• Work request:
Line by line, restate the material exactly.

• Records to use:
| Formula | Symmetry | System | Method | Remark | Result |
|---|---|---|---|---|---|
| CoSi4 | P3121 | Ni substituting for Co, 1 in 6 | N12 | - | substitution energy 0.77 eV |
| cubic CuPt7 | Fm-3m | substitutional Sn impurity at the Cu site, 1/4 substitution | OFR2 | doubtful: it includes the strain energy of another functional's geometry | substitution energy -0.97 eV |
| rhombohedral ordered InTe0.4Se0.4S0.2 | R3m | - | r2SCAN | - | volume per atom 26.9 Å³/atom |
| monoclinic zinc tungsten oxide | P2/c | substitutional Pd impurity at the Zn site, 1/4 substitution | r2SCAN | - | unit cell dimension a 4.702 Å; length of lattice vector b 5.768 Å; cell length c 4.947 Å; mean dopant-site bond length (CN = 6) 2.172 Å; relative change in mean atomic volume 2.057 % |
| triclinic Mg5SrTeSe5 | P1 | - | GW (G0W0 from HSE06) | - | theoretical band gap 3.10 eV |
| hexagonal SnTaSe2 | P63/mmc | neutral missing Ta atom, supercell of 32 atoms | r2SCAN | - | mean radial shift ⟨Δr⟩ of the defect's first neighbours (negative if inward) -0.032 Å; largest atomic shift in the host crystal 0.136 Å |
| Fr2ThI6 | P-3m1 | - | r2SCAN | - | volume per atom 50.3 Å³/atom |
| triclinic zinc metatitanate(010) surface | P-1 | 9.7 Å slab | PBEsol | - | VBM depth below vacuum 7.19 eV |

• Solution for this exercise:
| Formula | Symmetry | System | Method | Remark | Result |
|---|---|---|---|---|---|
| CoSi4 | P3121 | Ni substituting for Co, 1 in 6 | N12 | - | substitution energy 0.77 eV |
| cubic CuPt7 | Fm-3m | substitutional Sn impurity at the Cu site, 1/4 substitution | OFR2 | doubtful: it includes the strain energy of another functional's geometry | substitution energy -0.97 eV |
| rhombohedral ordered InTe0.4Se0.4S0.2 | R3m | - | r2SCAN | - | volume per atom 26.9 Å³/atom |
| monoclinic zinc tungsten oxide | P2/c | substitutional Pd impurity at the Zn site, 1/4 substitution | r2SCAN | - | unit cell dimension a 4.702 Å; length of lattice vector b 5.768 Å; cell length c 4.947 Å; mean dopant-site bond length (CN = 6) 2.172 Å; relative change in mean atomic volume 2.057 % |
| triclinic Mg5SrTeSe5 | P1 | - | GW (G0W0 from HSE06) | - | theoretical band gap 3.10 eV |
| hexagonal SnTaSe2 | P63/mmc | neutral missing Ta atom, supercell of 32 atoms | r2SCAN | - | mean radial shift ⟨Δr⟩ of the defect's first neighbours (negative if inward) -0.032 Å; largest atomic shift in the host crystal 0.136 Å |
| Fr2ThI6 | P-3m1 | - | r2SCAN | - | volume per atom 50.3 Å³/atom |
| triclinic zinc metatitanate(010) surface | P-1 | 9.7 Å slab | PBEsol | - | VBM depth below vacuum 7.19 eV |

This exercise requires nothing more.